◆ **How to complete this task**: What is needed here is an exact repetition of the records below, beginning at the line that has "reference) 0.87 eV |" and stopping after the line that has "E_Tauc 5.85 eV |".

****************

Estimates from a network trained on simulations for materials that may not exist

| formula | symmetry | system | theory | remark | result |
|---|---|---|---|---|---|
| Zn | Fm-3m | dilute Si solute | ML-r2SCAN | - | ΔH_sol (elemental solute reference) 0.87 eV |
| C9H11ClN2O | P-1 | - | ML-r2SCAN+rVV10 | - | effective mass of a hole (m*h) 7.8 m0 |
| PtSiO3 | I4_1/a | - | ML-r2SCANh | - | total (electronic + ionic) dielectric constant 5.47 |
| LiBaN | P4/nmm | - | ML-G0W0 with spin-orbit coupling | - | estimated E_gap 1.11 eV |
| glassy HfO2–B2O3–SiO2 (69.6 mol% HfO2, 24.2 mol% B2O3, 6.2 mol% SiO2) | - | - | ML-r2SCAN with HSE06's shift | a learned potential made the glass; this method failed a lab check | estimated E_Tauc 5.85 eV |
| Ca24Hg7ZnO32 | Fmmm | - | ML-r2SCAN | - | bulk elastic modulus 108 GPa |
| glassy SiO2–SnO2 (71 mol% SiO2, 29 mol% SnO2) | - | - | ML-r2SCAN+rVV10 | a learned potential made the glass | gravimetric density 3.29 g cm⁻³ |
| PrCd(111)/AlP(110) | - | - | ML-r2SCAN+rVV10 with HSE06 band edges | this method failed a lab check; 4f levels left out | electron barrier height 0.56 eV |
| amorphous Se32H59N9 at 1.806 g/cm³ | - | - | ML-r2SCAN+rVV10 | a learned potential made the glass | modulus of elasticity in tension 28.9 GPa |
| film of Pd4Se(100) on CuGaS2(101) | - | - | ML-r2SCAN+rVV10 | this method failed a lab check | interfacial work of separation 1.85 J m-2 |
| glassy Si7As24Se14S55 (at.%) | - | - | ML-r2SCAN+D3 | a learned potential made the glass | per-atom formation energy -0.14 eV per atom |
| bilayer GeGa2 | - | - | ML-r2SCAN+rVV10 | this method failed a lab check | work of adhesion 0.366 J m-2 |
| FeSi2 (010) surface | Pmmn | - | ML-r2SCAN | - | E_vac − EF 4.87 eV |
| amorphous Hf44La30Ni26 oxide | - | - | ML-r2SCAN with HSE06's shift | a learned potential made the glass; this method failed a lab check | estimated E_Tauc 4.74 eV |
| Rh(111) bonded to MnP-type PtSi(111) | - | - | ML-r2SCAN+rVV10 | this method failed a lab check | interfacial work of separation 3.92 J m-2 |
| BaMg2As2 | P-3m1 | Mg_i | ML-r2SCAN+rVV10 with HSE06 band edges | further charges may be stable | (+/0) donor level above the valence band 1.66 eV |
| La3CaAs2 | P-3m1 | - | ML-r2SCAN | - | E_form -1.16 eV per atom |
| CrMnP2 | Pmn2_1 | pair of P_Mn and Mn_P antisite defects, charge: 0 | ML-r2SCAN | - | formation energy of a pair of neighbouring anti-site defects 3.35 eV |
| Y11Ge10 | R-3m | - | ML-r2SCAN | - | E_form -0.92 eV per atom |
| K2Re2BrO4F7 | R-3m | - | ML-r2SCAN+rVV10 | - | electron effective mass 15.8 m0 |
| TlTaS3 | Pnma | U_Ta | ML-DD-RSH-CAM | further charges may be stable | (+/0) donor level above the valence band 0.13 eV |
| K6Zr2Cd9Te14S8 | C2/c | - | ML-r2SCAN | - | ε_elec from r2SCAN 6.62 |
| Zr2As2O9 (010) surface | Cmcm | from the bulk band edges | ML-r2SCAN | - | IP 8.43 eV |
| Sr3WTe5 | P2/m | - | ML-r2SCAN | - | estimated E_gap 0.00 eV |
| glassy HfO2–TiO2–Lu2O3–MgO (54.9 mol% HfO2, 20.9 mol% TiO2, 9.9 mol% Lu2O3, 14.3 mol% MgO) | - | - | ML-r2SCAN with HSE06's shift | a learned potential made the glass; this method failed a lab check | estimated E_Tauc 4.42 eV |
| Al0.3125Ga0.6875As0.3125P0.6875/Ge interface on a (001) Al0.4375Ga0.5625P substrate | - | - | ML-HSE06 with spin–orbit coupling | this method failed a lab check | conduction-band edge of Ge above that of Al0.3125Ga0.6875As0.3125P0.6875 -0.07 eV |
| Ba4Mg3SF12 | C2/m | - | ML-r2SCAN | - | effective mass of a hole (m*h) 4.8 m0 |
| glassy Nb8Si50C21N21 (at.%, mass density 2.743 g cm⁻³) | - | - | ML-r2SCAN+rVV10 | a learned potential made the glass | energy of formation ΔEf -0.29 eV per atom |
| glassy Ga2O3–K2O–Na2O (45 mol% Ga2O3, 35 mol% K2O, 20 mol% Na2O) | - | - | ML-r2SCAN+rVV10 | a learned potential made the glass | gravimetric density 3.75 g cm⁻³ |
| glassy Al22N5O16H57 (at.%, mass density 2.032 g cm⁻³) | - | - | ML-r2SCAN | a learned potential made the glass | static relative permittivity 6.27 |
| Ni2TiMg (110) surface | Fm-3m | - | ML-RPBE | - | adsorption energy of atomic hydrogen at the GGA-RPBE level -0.66 eV |
| NbO on GaN(000-1) | - | - | ML-r2SCAN with HSE06 band edges | this method failed a lab check | electron barrier height 0.90 eV |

# Surrogate-model predictions for real and hypothetical materials

| Compound | Functional | Remark | Effective workfunction Φ$_{eff}$ [eV] |
|---|---|---|---|
| amorphous SiO$_{2}$ with a Ca$_{3}$Co metal gate | ML-DFT (r2SCAN) | a learned potential made the glass; this method failed a lab check | 2.96 |
| Po3Ca on amorphous ZrO2 | ML-DFT (r2SCAN) | a learned potential made the glass; this method failed a lab check | 4.00 |
| crystalline Ir3Tc on amorphous ZrO2 with 4.5 O/nm² between them | ML-DFT (r2SCAN) | a learned potential made the glass; this method failed a lab check | 5.24 |
| Re3Pt on amorphous SiO2 | ML-DFT (r2SCAN) | a learned potential made the glass; this method failed a lab check | 4.55 |
| amorphous SiO$_{2}$ with a crystalline MoTiN$_{2}$ metal gate | ML-DFT (r2SCAN) | a learned potential made the glass; this method failed a lab check | 3.60 |
| amorphous Al$_{2}$O$_{3}$ with a crystalline LaRhN$_{2}$ metal gate | ML-DFT (r2SCAN) | a learned potential made the glass; this method failed a lab check | 3.70 |
| amorphous HfSiO$_{4}$ with a SnV metal gate | ML-DFT (r2SCAN) | a learned potential made the glass; this method failed a lab check | 4.53 |
| largely disordered Pt3Sr on amorphous ZrO2 | ML-DFT (r2SCAN) | a learned potential made the glass; this method failed a lab check | 4.21 |
| Hf3Sc on amorphous HfO2 | ML-DFT (r2SCAN) | a learned potential made the glass; this method failed a lab check | 3.43 |
| WPt on amorphous Al2O3 | ML-DFT (r2SCAN) | a learned potential made the glass; this method failed a lab check | 4.75 |
| amorphous Al$_{2}$O$_{3}$ with an Ir$_{3}$Mg metal gate, interfacial oxygen 4.5 nm⁻² | ML-DFT (r2SCAN) | a learned potential made the glass; this method failed a lab check | 4.66 |
| Hf3Ru on amorphous Al2O3 with 7 O/nm² between them | ML-DFT (r2SCAN) | a learned potential made the glass; this method failed a lab check | 3.56 |
| amorphous HfO$_{2}$ with a crystalline Ti$_{3}$Hf metal gate | ML-DFT (r2SCAN) | a learned potential made the glass; this method failed a lab check | 3.59 |
| amorphous Al$_{2}$O$_{3}$ with a crystalline NbAuC$_{2}$ metal gate, interfacial oxygen 2 nm⁻² | ML-DFT (r2SCAN) | a learned potential made the glass; this method failed a lab check | 4.36 |
| CTa on amorphous HfO2 | ML-DFT (r2SCAN) | a learned potential made the glass; this method failed a lab check | 3.91 |
| GaLa on amorphous ZrO2 with 4.5 O/nm² between them | ML-DFT (r2SCAN) | a learned potential made the glass; this method failed a lab check | 3.52 |
| amorphous ZrO$_{2}$ with a crystalline MoYN$_{2}$ metal gate | ML-DFT (r2SCAN) | a learned potential made the glass; this method failed a lab check | 3.54 |
| Au3Hf on amorphous HfO2 with 7 O/nm² between them | ML-DFT (r2SCAN) | a learned potential made the glass; this method failed a lab check | 4.79 |
| amorphous ZrO$_{2}$ with a crystalline NbScN$_{2}$ metal gate | ML-DFT (r2SCAN) | a learned potential made the glass; this method failed a lab check | 3.59 |
| amorphous ZrO$_{2}$ with a Ni$_{3}$In metal gate | ML-DFT (r2SCAN) | a learned potential made the glass; this method failed a lab check | 4.12 |
| amorphous Al$_{2}$O$_{3}$ with a crystalline Ti$_{3}$ScN$_{4}$ metal gate | ML-DFT (r2SCAN) | a learned potential made the glass; this method failed a lab check | 3.36 |
| W3Y on amorphous HfO2 with 2 O/nm² between them | ML-DFT (r2SCAN) | a learned potential made the glass; this method failed a lab check | 3.49 |
| amorphous ZrO$_{2}$ with a largely disordered Pt$_{3}$Zr metal gate | ML-DFT (r2SCAN) | a learned potential made the glass; this method failed a lab check | 4.28 |
| Sc3Bi on amorphous ZrO2 | ML-DFT (r2SCAN) | a learned potential made the glass; this method failed a lab check | 3.55 |
| Cr3Mg on amorphous HfO2 with 2 O/nm² between them | ML-DFT (r2SCAN) | a learned potential made the glass; this method failed a lab check | 3.55 |
| crystalline Rh3Nb on amorphous ZrO2 | ML-DFT (r2SCAN) | a learned potential made the glass; this method failed a lab check | 4.34 |
| amorphous HfO$_{2}$ with an OsTa metal gate, interfacial oxygen 4.5 nm⁻² | ML-DFT (r2SCAN) | a learned potential made the glass; this method failed a lab check | 4.31 |
| crystalline Ti3Zn on amorphous Al2O3 with 2 O/nm² between them | ML-DFT (r2SCAN) | a learned potential made the glass; this method failed a lab check | 3.75 |
| amorphous ZrO$_{2}$ with a Ba$_{3}$Ir metal gate | ML-DFT (r2SCAN) | a learned potential made the glass; this method failed a lab check | 3.53 |
| amorphous HfO$_{2}$ with a crystalline V$_{3}$Pt metal gate, interfacial oxygen 2 nm⁻² | ML-DFT (r2SCAN) | a learned potential made the glass; this method failed a lab check | 4.00 |
| amorphous HfO$_{2}$ with an AuCu metal gate | ML-DFT (r2SCAN) | a learned potential made the glass; this method failed a lab check | 4.43 |
| amorphous HfO$_{2}$ with a crystalline Ru$_{3}$Cr metal gate, interfacial oxygen 2 nm⁻² | ML-DFT (r2SCAN) | a learned potential made the glass; this method failed a lab check | 4.49 |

{"compound": "BaCl6CoO29S12Si6", "space_group": "No. 4", "method": "ML-r2SCAN+U+rVV10", "estimated E_gap [eV]": 1.9}
{"compound": "Ga2HfSc3Ti2(6 0 -1) surface", "space_group": "No. 8", "method": "ML-r2SCAN", "work function Φ [eV]": 3.7}
{"compound": "a-B-Si-P-O (cation ratio B:Si:P = 56:32:12)", "method": "ML-r2SCAN+rVV10", "remark": "a learned potential made the glass", "mass density [g cm⁻³]": 2.1}
{"compound": "Hg7Rb2S8", "space_group": "No. 164", "method": "ML-HSE06", "estimated E_gap [eV]": 1.5}
{"compound": "monolayer InSe on HfN(100)", "method": "ML-r2SCAN+rVV10 with HSE06 band edges", "remark": "this method failed a lab check", "n-type SBH [eV]": 0.4}
{"compound": "CaSi5", "space_group": "No. 12", "method": "ML-r2SCAN", "B0 [GPa]": 75}
{"compound": "PtBi2/AlGaN2(10-10) metal-semiconductor junction", "method": "ML-r2SCAN", "energy per unit interface area [J m⁻²]": 2.1}
{"compound": "Ti6CrMoCN", "space_group": "Cmcm", "method": "ML-r2SCAN", "B0 [GPa]": 167}
{"compound": "Al2Cu3Sr(1 0 3) surface", "space_group": "No. 62", "method": "an ML model of the study of adsorption in HSE06 (starting from r2SCAN's structures)", "HSE06 ΔE_ads(H) [eV]": -0.7}
{"compound": "a-Si0.9C0.1:H (20 at.% H, density 2.312 g/cm³)", "method": "ML-r2SCAN+rVV10", "remark": "a learned potential made the glass", "energy of formation [eV/atom]": 0.2}
{"compound": "a-Al-Ta-Lu-O (cation ratio Al:Ta:Lu = 73:14:13)", "method": "ML-r2SCAN with HSE06's shift", "remark": "a learned potential made the glass; this method failed a lab check", "estimated optical band gap Eg from the Tauc plot [eV]": 5.2}
{"compound": "Be2Se3Te6Zn", "space_group": "No. 9", "method": "ML-r2SCAN", "electronic part of the relative permittivity at the r²SCAN level": 12}
{"compound": "BiGaPd2Ti2", "space_group": "No. 122", "method": "ML-r2SCAN", "heat of formation [eV/atom]": -0.5}
{"compound": "amorphous Ta0.8Si0.2O0.64N0.64 on a GaN substrate", "method": "ML-r2SCAN with hybrid band edges", "remark": "a learned potential made the glass; this method failed a lab check", "conduction band offset (Ta0.8Si0.2O0.64N0.64 minus GaN) [eV]": 0.6}
{"compound": "Ba2O2(10-11) surface", "space_group": "No. 194", "system": "from the bulk band edges", "method": "ML-HSE06", "valence band maximum below the vacuum level [eV]": 3.6}
{"compound": "Ba2O6ThZr", "space_group": "No. 14", "system": "absolute temperature 300 K", "method": "ML-r2SCAN", "isotopically pure κph [W/mK]": 1.8}
{"compound": "RhTe2 contact to single-layer PbI2", "method": "ML-r2SCAN+rVV10", "energy per unit area to separate the interface into unrelaxed slabs [J m⁻²]": 0.2}
{"compound": "I41/amd TiO2(112) on I-42d AgAlSe2(110)", "method": "ML-r2SCAN+rVV10", "remark": "this method failed a lab check", "interface separation energy [J m⁻²]": 0.8}
{"compound": "N2SrZn2(10-11) surface", "space_group": "No. 164", "system": "from the bulk band edges", "method": "ML-r2SCAN", "valence band maximum below the vacuum level [eV]": 3.0}
{"compound": "Au5Pd4Pt", "space_group": "No. 2", "method": "ML-r2SCAN, quasi-harmonic to first order", "direction-averaged linear expansion coefficient αL(300 K) computed with the r2SCAN functional [ppm/K]": 13}
{"compound": "BiSe3Sr(0 0 1) surface", "space_group": "No. 19", "method": "ML-r2SCAN+rVV10", "valence band maximum below the vacuum level [eV]": 5.2}
{"compound": "amorphous Ge44Si27Se29", "method": "ML-r2SCAN", "remark": "a learned potential made the glass", "εs": 16}
{"compound": "CrO4Sr", "space_group": "No. 181", "method": "ML-HSE06", "estimated E_gap [eV]": 4.1}
{"compound": "Sr2Mg3Ta10O30", "space_group": "Pbcn", "method": "ML-r2SCAN+U", "modulus of elasticity in shear [GPa]": 81}
{"compound": "Ca2Ag2SeSF2", "space_group": "P-1", "method": "ML-r2SCAN", "electronic dielectric constant": 5.1}
{"compound": "Ag6Ga5N30Na15P4", "space_group": "No. 31", "method": "ML-r2SCAN", "heat of formation [eV/atom]": -0.3}
{"compound": "Ni3As2S", "space_group": "Immm", "system": "(103) surface", "method": "ML-r2SCAN+rVV10", "work function Φ [eV]": 5.0}
{"compound": "CaMn4Si8(0 0 1) surface", "space_group": "No. 139", "method": "ML-r2SCAN", "surface energy γ [J m⁻²]": 1.4}
{"compound": "interface of SrZrO3 with BaxSr1−xZrO3 (x = 0.5) (substrate: SrHf0.5Ti0.5O3(001))", "method": "an ML model of a dielectric-dependent hybrid with spin–orbit coupling", "remark": "this method failed a lab check", "conduction band lineup (Ba0.5Sr0.5ZrO3 measured from SrZrO3) [eV]": -0.3}
{"compound": "GdPo2Tl", "space_group": "No. 166", "method": "ML-r2SCAN+rVV10", "hole eff. mass [m_e]": 0.21}
{"compound": "CoAl(110) (Pm-3m)/ZnPtF6(01-12) (R-3) interface", "method": "ML-r2SCAN+rVV10 with HSE06 band edges", "remark": "this method failed a lab check", "n-type SBH [eV]": 1.1}
{"compound": "BaS4Sb2(1 0 0) surface", "space_group": "No. 135", "system": "from the bulk band edges", "method": "ML-r2SCAN+U", "valence band maximum below the vacuum level [eV]": 5.7}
## a-Al2O3 with a SnV metal gate
ML-r2SCAN results
remark: a learned potential made the glass
work of separation with slabs frozen at the interface geometry: 0.43 J/m^2

## a-SiO2 with a RhW metal gate
ML-r2SCAN results
remark: a learned potential made the glass
work of separation with slabs frozen at the interface geometry: 0.97 J/m^2

## Au3Ca on amorphous ZrO2
ML-r2SCAN results
remark: a learned potential made the glass
work of separation with slabs frozen at the interface geometry: 1.75 J/m^2

## a-HfSiO4 with a crystalline OsC metal gate, interfacial oxygen 4.5 nm⁻²
ML-r2SCAN results
remark: a learned potential made the glass
work of separation with slabs frozen at the interface geometry: 1.45 J/m^2

## Nb3La on amorphous SiO2
ML-r2SCAN results
remark: a learned potential made the glass
work of separation with slabs frozen at the interface geometry: 2.09 J/m^2

## crystalline Sr3TaN4 on amorphous ZrO2
ML-r2SCAN results
remark: a learned potential made the glass
work of separation with slabs frozen at the interface geometry: 2.99 J/m^2

## a-Al2O3 with a crystalline Ag3Lu metal gate
ML-r2SCAN results
remark: a learned potential made the glass
work of separation with slabs frozen at the interface geometry: 2.15 J/m^2

## a-HfO2 with a Cu3Ni metal gate
ML-r2SCAN results
remark: a learned potential made the glass
work of separation with slabs frozen at the interface geometry: 1.43 J/m^2

## a-ZrO2 with an IrSb metal gate
ML-r2SCAN results
remark: a learned potential made the glass
work of separation with slabs frozen at the interface geometry: 0.15 J/m^2

## a-ZrO2 with a Sc3Ag metal gate
ML-r2SCAN results
remark: a learned potential made the glass
work of separation with slabs frozen at the interface geometry: 4.62 J/m^2

## Re3Ti on amorphous ZrO2
ML-r2SCAN results
remark: a learned potential made the glass
work of separation with slabs frozen at the interface geometry: 3.59 J/m^2

## a-Al2O3 with an Au3Pt metal gate
ML-r2SCAN results
remark: a learned potential made the glass
work of separation with slabs frozen at the interface geometry: 0.63 J/m^2

## a-HfO2 with a crystalline HfAlC2 metal gate, interfacial oxygen 2 nm⁻²
ML-r2SCAN results
remark: a learned potential made the glass
work of separation with slabs frozen at the interface geometry: 3.67 J/m^2

## Pt3Hf on amorphous HfO2 with 7 O/nm² between them
ML-r2SCAN results
remark: a learned potential made the glass
work of separation with slabs frozen at the interface geometry: 3.83 J/m^2

## crystalline CuNi on amorphous HfO2
ML-r2SCAN results
remark: a learned potential made the glass
work of separation with slabs frozen at the interface geometry: 1.22 J/m^2

## NiTc on amorphous ZrO2
ML-r2SCAN results
remark: a learned potential made the glass
work of separation with slabs frozen at the interface geometry: 2.29 J/m^2

## crystalline Ti3Ba on amorphous Al2O3
ML-r2SCAN results
remark: a learned potential made the glass
work of separation with slabs frozen at the interface geometry: 3.15 J/m^2

## a-ZrO2 with a Ta3Cd metal gate
ML-r2SCAN results
remark: a learned potential made the glass
work of separation with slabs frozen at the interface geometry: 1.80 J/m^2

## a-Al2O3 with a SbIn metal gate, interfacial oxygen 7 nm⁻²
ML-r2SCAN results
remark: a learned potential made the glass
work of separation with slabs frozen at the interface geometry: 2.27 J/m^2

## a-HfO2 with an AlNb metal gate
ML-r2SCAN results
remark: a learned potential made the glass
work of separation with slabs frozen at the interface geometry: 2.15 J/m^2

## BaOs on amorphous ZrO2 with 2 O/nm² between them
ML-r2SCAN results
remark: a learned potential made the glass
work of separation with slabs frozen at the interface geometry: 2.53 J/m^2

## a-SiO2 with a CaMn metal gate
ML-r2SCAN results
remark: a learned potential made the glass
work of separation with slabs frozen at the interface geometry: 2.53 J/m^2

## crystalline TaVN2 on amorphous Al2O3
ML-r2SCAN results
remark: a learned potential made the glass
work of separation with slabs frozen at the interface geometry: 1.73 J/m^2

## a-HfSiO4 with a La metal gate
ML-r2SCAN results
remark: a learned potential made the glass
work of separation with slabs frozen at the interface geometry: 2.84 J/m^2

****************

◆ **Reply**:
| Zn | Fm-3m | dilute Si solute | ML-r2SCAN | - | ΔH_sol (elemental solute reference) 0.87 eV |
| C9H11ClN2O | P-1 | - | ML-r2SCAN+rVV10 | - | effective mass of a hole (m*h) 7.8 m0 |
| PtSiO3 | I4_1/a | - | ML-r2SCANh | - | total (electronic + ionic) dielectric constant 5.47 |
| LiBaN | P4/nmm | - | ML-G0W0 with spin-orbit coupling | - | estimated E_gap 1.11 eV |
| glassy HfO2–B2O3–SiO2 (69.6 mol% HfO2, 24.2 mol% B2O3, 6.2 mol% SiO2) | - | - | ML-r2SCAN with HSE06's shift | a learned potential made the glass; this method failed a lab check | estimated E_Tauc 5.85 eV |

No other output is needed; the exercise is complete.